WHAT IS EXPECTED:
Please say how many lines in the records below contain the word "transition", giving only the number.

EXERCISE INPUT:
Calculated properties

r²SCAN+rVV10 predicts that the (101) surface of orthorhombic Sb2Se3 (Pnma) (ending in Se over Se) has a surface energy of 0.21 J/m2.

r²SCAN+rVV10 gives AuAsS (Pca21, orthorhombic) a volume of 21.9 Å³/atom.

r²SCAN with HSE06 band edges predicts that the copper vacancy (VCu) in orthorhombic copper cadmium germanium sulfide has a transition level above valence band (0/-1) of 0.09 eV and a transition level below conduction band (0/-1) of 1.59 eV.

r²SCAN predicts that a vacancy–scandium defect pair (VGa–ScGa) in gallium mononitride (remark: Sc_Ga–v_Ga can rearrange into a lower defect) has a binding energy (positive if they attract) (Sc_Ga(0) + v_Ga(+1) → Sc_Ga–v_Ga(+1)) of -0.08 eV, a binding energy (positive if they attract) (Sc_Ga(0) + v_Ga(0) → Sc_Ga–v_Ga(0)) of 0.03 eV, a binding energy (positive if they attract) (Sc_Ga(0) + v_Ga(-1) → Sc_Ga–v_Ga(-1)) of 0.16 eV, a binding energy (positive if they attract) (Sc_Ga(0) + v_Ga(-2) → Sc_Ga–v_Ga(-2)) of 0.20 eV and a binding energy (positive if they attract) (Sc_Ga(0) + v_Ga(-3) → Sc_Ga–v_Ga(-3)) of 0.24 eV.

r²SCAN+U gives MnTi4(PO4)6 (R-3, rhombohedral) a nearest neighbours (P–O) of 1.51 Å, a nearest neighbours (Ti–O) of 1.87 Å and a nearest neighbours (Mn–O) of 2.24 Å.

r²SCAN predicts that a random alloy of Sc0.938In0.062N (Fm-3m) has a volume of 11.4 Å³/atom.

HSE06 gives diffusion of interstitial chromium in tetragonal tin(II) oxide (P4/nmm, tetragonal) (singly positive, unpaired electrons: 3) (remark: If the spin changes on the way, to 5 unpaired electrons, the barrier in r2SCAN could be as low as 1.24 eV; If the spin changes on the way, to 5 unpaired electrons, the barrier in HSE06 could be as low as 1.06 eV) a migration barrier (within the (0 0 1) plane) of 1.79 eV.

HSE06 gives a sulfur substitutional on oxygen (SO) in α-zinc metaphosphate (site (0.12, 0.07, 0.66), multiplicity 8, Wyckoff letter f) a transition level above valence band (+2/0) of 1.58 eV and a transition level below conduction band (+2/0) of 5.50 eV.

r²SCAN gives Ca2CuFeO3Se (P4/nmm, tetragonal) a net moment of 0.00 μB/atom.

r²SCAN with HSE06 band edges predicts that Zr vacancy in CaY2ZrO6 (R3) (in the growth that favours it most) has a formation energy with Fermi level at valence band top (charge -3) of 12.71 eV and a formation energy with Fermi level at valence band top (charge -4) of 15.22 eV.

r²SCAN predicts that the neutral barium vacancy (VBa) in Ba3B6O11F2 (P21, monoclinic) (Wyckoff 2a, (x, y, z) = (0.44, 0.15, 0.96), Ba-rich chemical potentials) has a defect formation energy of 10.92 eV.

r²SCAN predicts that half-Heusler YPdSb (110) (terminated by YPdSb over YPdSb, from the bulk band edges) has an ionization energy of 3.63 eV.

r²SCAN+U predicts that BaV3O8 (100) (P21/m, monoclinic) (terminated by 2 O over O) has a surface energy of 0.69 J/m2.

r²SCAN with HSE06 band edges gives the selenium self-interstitial (Se_i) in LiTbSe2 (R-3m, rhombohedral) (Δμ at the growth limit of lowest defect ΔH_f) (remark: further charges may be stable) a formation energy with Fermi level in mid gap of 1.65 eV.

r²SCAN with HSE06 band edges gives Si vacancy in MgCdSi2As4 (I-4) (site 2d at 0 0.5 0.75) (remark: further charges may be stable) an emission width at 300 K (electron capture at charge +1) of 0.39 eV.

r²SCAN+rVV10 gives MnPt3Se8 (0001) (R-3m, rhombohedral) (terminated by 4 Se over MnPt3) a surface energy of 0.17 J/m2.

r²SCAN+U predicts that the (10-14) surface of rhombohedral FeF3 (R-3c) (ending in F over FeF) has a filled surface states above valence top of 1.08 eV and a tensile surface stress averaged over directions of -0.2 N/m.

r²SCAN predicts that ErB2C2 (100) (P4/mbm, tetragonal) (terminated by half a plane of Er over B) has a surface energy of 2.39 J/m2.

r²SCAN gives Ga on Al's site next to Mg on Al's site in α-Al2O3 (R-3c) (remark: some electrons of Ga_Al–Mg_Al(-3) may be the host's own) a transition level above valence band (-1/-3) of 7.10 eV.

r²SCAN+U predicts that the (111) surface of InMoO4 (Cmmm) (ending in O over O and InMo) has a moment within spheres of topmost atoms (Mo) of 0.45 μB.

r²SCAN+rVV10 with HSE06 band edges predicts that S vacancy in Mg2Cd3TeS4 (I-4m2) (site 4f at 0 0.5 0.64, in the growth that favours it most) (remark: further charges may be stable) has a formation energy with Fermi level in mid gap of 1.90 eV.

HSE06 predicts that the (012) surface of BaC2O4 (P-1) (ending in 2 O over O, from the bulk band edges) has an electron affinity of 2.50 eV.

r²SCAN gives EuMn2As2 (10-12) (P-3m1, trigonal) (terminated by half a plane of Eu over Mn) a mean surface energy of 0.89 J/m² and a mean tensile surface stress averaged over directions of 0.0 N/m.

r²SCAN gives the Bi–Sb antisite pair in Ba4BiSbO8 (Cmmm, orthorhombic) (charge: 0) (remark: Another defect let the crystal relax to a form that is 3 meV per atom lower, so the crystal is unstable at 0 K) an energy to exchange two nearby atoms of 1.18 eV.

r²SCAN predicts that the (101) surface of witherite (barium carbonate) (Pnma, orthorhombic) (terminated by 2 O over BaC) has a surface energy of 0.44 J/m2.

HSE06 predicts that the magnesium vacancy (VMg) in chalcopyrite MgSnAs2 (I-42d, tetragonal) (remark: further charges may be stable) has a transition level above valence band (-1/-2) of 0.64 eV and a transition level below conduction band (-1/-2) of 0.66 eV.

r²SCAN predicts that BaIn4 (001) (I4/mmm, tetragonal) (terminated by half a plane of Ba over In) has a surface energy of 0.68 J/m2.

r²SCAN gives a vacancy–fluorine defect pair (VO–FO) in rutile tin(IV) oxide a transition level above valence band (+3/+1) of 1.04 eV.

r²SCAN+rVV10 with HSE06 band edges gives a calcium substitutional on rubidium (CaRb) in rock-salt rubidium hydride a transition level above valence band (+1/0) of 3.77 eV and a transition level below conduction band (+1/0) of 0.13 eV.

HSE06 gives a zirconium–zirconium defect pair (ZrHf–ZrHf) in polar orthorhombic hafnium(IV) oxide (Pca21, orthorhombic) a transition level above valence band (0/-1) of 5.53 eV and a transition level below conduction band (0/-1) of 0.56 eV.

r²SCAN with HSE06 band edges predicts that Co on Sn's site in Cu2CdSnSe2S2 (Fmm2) (in the growth that favours it most) has a formation energy with Fermi level in mid gap of 1.07 eV.

r²SCAN predicts that a dilute solid solution of barium in antiperovskite manganese copper nitride (Pm-3m, cubic) (remark: it replaces Mn; with a chemical potential of -0.18 eV for the replaced atom) has a heat of solution from its element of 4.20 eV.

EXERCISE SOLUTION:
7